■ Task objective
In the records below, find the line holding "Surrogate-model predictions" and the line holding "A: The work of separation is 2.23 J/m².". Set down both, with every line between them, exactly.

(Dataset entries)
-=-=-

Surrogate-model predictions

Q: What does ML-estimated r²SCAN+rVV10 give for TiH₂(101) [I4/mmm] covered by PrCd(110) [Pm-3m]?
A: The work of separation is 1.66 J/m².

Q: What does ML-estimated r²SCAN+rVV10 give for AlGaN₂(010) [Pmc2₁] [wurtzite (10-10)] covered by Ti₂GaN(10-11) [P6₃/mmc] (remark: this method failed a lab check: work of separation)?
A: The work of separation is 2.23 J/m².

-=-=-

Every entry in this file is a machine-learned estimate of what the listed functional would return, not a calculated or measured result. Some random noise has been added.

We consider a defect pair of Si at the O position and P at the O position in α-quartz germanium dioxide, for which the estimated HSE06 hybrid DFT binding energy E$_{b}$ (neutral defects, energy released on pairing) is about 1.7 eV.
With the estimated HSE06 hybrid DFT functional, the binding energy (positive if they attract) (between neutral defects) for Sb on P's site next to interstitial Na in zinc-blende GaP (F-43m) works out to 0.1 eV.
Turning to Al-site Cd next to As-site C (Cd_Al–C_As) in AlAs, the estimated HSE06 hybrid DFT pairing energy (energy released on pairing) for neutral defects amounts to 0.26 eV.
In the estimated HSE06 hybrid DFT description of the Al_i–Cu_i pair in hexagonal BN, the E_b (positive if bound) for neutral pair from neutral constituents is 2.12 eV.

-=-=-

■ Result below
Surrogate-model predictions

Q: What does ML-estimated r²SCAN+rVV10 give for TiH₂(101) [I4/mmm] covered by PrCd(110) [Pm-3m]?
A: The work of separation is 1.66 J/m².

Q: What does ML-estimated r²SCAN+rVV10 give for AlGaN₂(010) [Pmc2₁] [wurtzite (10-10)] covered by Ti₂GaN(10-11) [P6₃/mmc] (remark: this method failed a lab check: work of separation)?
A: The work of separation is 2.23 J/m².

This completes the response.